Each line from the one containing "For reference, the" to the end of the listing below should be output exactly; no other line is wanted.

* * * *

Rough figures, taken from calculations and perturbed at random.

In this work, the segregation energy (from the interior of GaAs) for In0.5Ga0.5P on GaAs(001) with Cu incorporated interstitially at the interface (1.56×10¹⁴ cm⁻²) at the approximate HSE06 level is about -0.1 eV.
If you need the segregation energy (from the interior of Ge) for the Ge/Si0.25Ge0.75(001) heterojunction with Br incorporated interstitially at the interface (0.79×10¹⁴ cm⁻²) (remark: the alloy is an ordered stand-in), approximate r2SCAN gives about 0.0 eV.
With approximate r2SCAN, the segregation energy (from the interior of GaN) for Sc in place of Al or Ga at the interface of Al0.25Ga0.75N on GaN(0001) (2.85×10¹⁴ per cm²) is about -0.06 eV.
In approximate r2SCAN, the segregation energy (from the interior of Si0.75Ge0.25) associated with substitutional As on Ge or Si sites at the Si0.75Ge0.25/Si(110) interface (0.6×10¹⁴ cm⁻²) (remark: the alloy is an ordered stand-in) is about 0.0 eV.
For reference, the approximate r2SCAN segregation energy (from the interior of GaAs) for Ga- or In-site Ge at the In0.5Ga0.5P-on-GaAs(001) interface (0.78×10¹⁴ cm⁻²) is -0.05 eV.
For substitutional P on the As site at the Al0.5Ga0.5As/GaAs(001) interface (0.78×10¹⁴ cm⁻²), the segregation energy (from the interior of GaAs) expected from approximate r2SCAN is -0.06 eV.
For a system consisting of As- or P-site N at the In0.5Ga0.5P-on-GaAs(001) interface (1.56×10¹⁴ cm⁻²), the approximate r2SCAN segregation energy (from the interior of GaAs) is -0.2 eV.
Method: approximate HSE06; property: segregation energy (from the interior of InP); structure: Al- or In-site Be at the In0.5Al0.5As-on-InP(001) interface (1.43×10¹⁴ cm⁻²); value: about -0.16 eV.
The approximate r2SCAN number for the segregation energy (from the interior of In0.5Al0.5P) of Sn in place of Al, Ga or In at the interface of In0.5Al0.5P on In0.5Ga0.5P(001) (0.78×10¹⁴ per cm²) is about -0.02 eV.
Based on approximate HSE06, the segregation energy (from the interior of Si) for substitutional Be on Ge or Si sites at the Si0.5Ge0.5/Si(110) interface (1.19×10¹⁴ cm⁻²) (remark: the alloy is an ordered stand-in) is estimated at about -0.60 eV.
For Ge on (001)-oriented Si0.25Ge0.75 with Sb occupying Ge or Si lattice sites at the interface (1.59×10¹⁴ cm⁻²) (remark: the alloy is an ordered stand-in), the segregation energy (from the interior of Si0.25Ge0.75) at the approximate HSE06 level of theory is 0.0 eV.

* * * *

• **OUTPUT FOR THIS EXERCISE**
For reference, the approximate r2SCAN segregation energy (from the interior of GaAs) for Ga- or In-site Ge at the In0.5Ga0.5P-on-GaAs(001) interface (0.78×10¹⁴ cm⁻²) is -0.05 eV.
For substitutional P on the As site at the Al0.5Ga0.5As/GaAs(001) interface (0.78×10¹⁴ cm⁻²), the segregation energy (from the interior of GaAs) expected from approximate r2SCAN is -0.06 eV.
For a system consisting of As- or P-site N at the In0.5Ga0.5P-on-GaAs(001) interface (1.56×10¹⁴ cm⁻²), the approximate r2SCAN segregation energy (from the interior of GaAs) is -0.2 eV.
Method: approximate HSE06; property: segregation energy (from the interior of InP); structure: Al- or In-site Be at the In0.5Al0.5As-on-InP(001) interface (1.43×10¹⁴ cm⁻²); value: about -0.16 eV.
The approximate r2SCAN number for the segregation energy (from the interior of In0.5Al0.5P) of Sn in place of Al, Ga or In at the interface of In0.5Al0.5P on In0.5Ga0.5P(001) (0.78×10¹⁴ per cm²) is about -0.02 eV.
Based on approximate HSE06, the segregation energy (from the interior of Si) for substitutional Be on Ge or Si sites at the Si0.5Ge0.5/Si(110) interface (1.19×10¹⁴ cm⁻²) (remark: the alloy is an ordered stand-in) is estimated at about -0.60 eV.
For Ge on (001)-oriented Si0.25Ge0.75 with Sb occupying Ge or Si lattice sites at the interface (1.59×10¹⁴ cm⁻²) (remark: the alloy is an ordered stand-in), the segregation energy (from the interior of Si0.25Ge0.75) at the approximate HSE06 level of theory is 0.0 eV.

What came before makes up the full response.